- TASK GOAL: Which lines run from the line with "Cu4Sn2ZnSb (No. 139)" through the line with "YFe3Si7 (R-3c) /" in the entries below? Print them exactly, both ends included, and nothing more.
- - - - -
Y8PtSe4S3 (No. 166) / ML-r2SCAN / interband ε2 (1.5 eV) 11.0
Sc4As2O (No. 139) / ML-r2SCAN / interband ε2 (1.5 eV) 11.9
Ac10N9H (No. 83) / ML-r²SCAN+rVV10 / interband ε2 (1.5 eV) 1.22
Ag3Ge4Ru4Pt (No. 160) / ML-r2SCAN / interband ε2 (1.5 eV) 24.4
Hf3Ir2Cu (No. 65) / ML-r2SCAN / interband ε2 (1.5 eV) 23.8
Cu4Sn2ZnSb (No. 139) / ML-r2SCAN / interband ε2 (1.5 eV) 28.6
CsHo2MnSnTe5 (R-3m) / ML-r2SCAN / interband ε2 (1.5 eV) 2.35
MgIr2Ga (P4/mmm) / ML-r2SCAN / interband ε2 (1.5 eV) 7.0
Sr4Mg2AlW5Au4 (No. 113) / ML-r2SCAN / interband ε2 (1.5 eV) 23.0
Tl6GeSe2 (No. 189) / ML-r2SCAN / interband ε2 (1.5 eV) 18.9
SrPd2Si2 (Fddd) / ML-r2SCAN / interband ε2 (1.5 eV) 16.4
YFe3Si7 (R-3c) / ML-r2SCAN / interband ε2 (1.5 eV) 17.6
Dy3Tl5 (No. 63) / ML-r2SCAN / interband ε2 (1.5 eV) 29.9
Ti4NiSnC2 (P-6m2) / ML-r2SCAN / interband ε2 (1.5 eV) 21.1
Li3Ta2Ga2Si8Ru9 (No. 10) / ML-r2SCAN / interband ε2 (1.5 eV) 15.2
Ta12Sn3Bi (Pmmm) / ML-r2SCAN / interband ε2 (1.5 eV) 28.7
CaSc6Mg (No. 187) / ML-r2SCAN / interband ε2 (1.5 eV) 20.5
TiVMoCo (F-43m) / ML-r2SCAN / interband ε2 (1.5 eV) 46.4
Y4VSe2O (Cm) / ML-r2SCAN / interband ε2 (1.5 eV) 12.8
BaScSnGe (No. 38) / ML-r2SCAN / interband ε2 (1.5 eV) 13.0
Sc6PdSb2 (P-62m) / ML-r2SCAN / interband ε2 (1.5 eV) 18.9
AcAu2Al (P63/mmc) / ML-r2SCAN / interband ε2 (1.5 eV) 15.7
Ca2LiAl7 (No. 115) / ML-r2SCAN / interband ε2 (1.5 eV) 26.6
La2Rh4CuP3 (P-4m2) / ML-r2SCAN / interband ε2 (1.5 eV) 22.0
- - - - -
- RESPONSE:
Cu4Sn2ZnSb (No. 139) / ML-r2SCAN / interband ε2 (1.5 eV) 28.6
CsHo2MnSnTe5 (R-3m) / ML-r2SCAN / interband ε2 (1.5 eV) 2.35
MgIr2Ga (P4/mmm) / ML-r2SCAN / interband ε2 (1.5 eV) 7.0
Sr4Mg2AlW5Au4 (No. 113) / ML-r2SCAN / interband ε2 (1.5 eV) 23.0
Tl6GeSe2 (No. 189) / ML-r2SCAN / interband ε2 (1.5 eV) 18.9
SrPd2Si2 (Fddd) / ML-r2SCAN / interband ε2 (1.5 eV) 16.4
YFe3Si7 (R-3c) / ML-r2SCAN / interband ε2 (1.5 eV) 17.6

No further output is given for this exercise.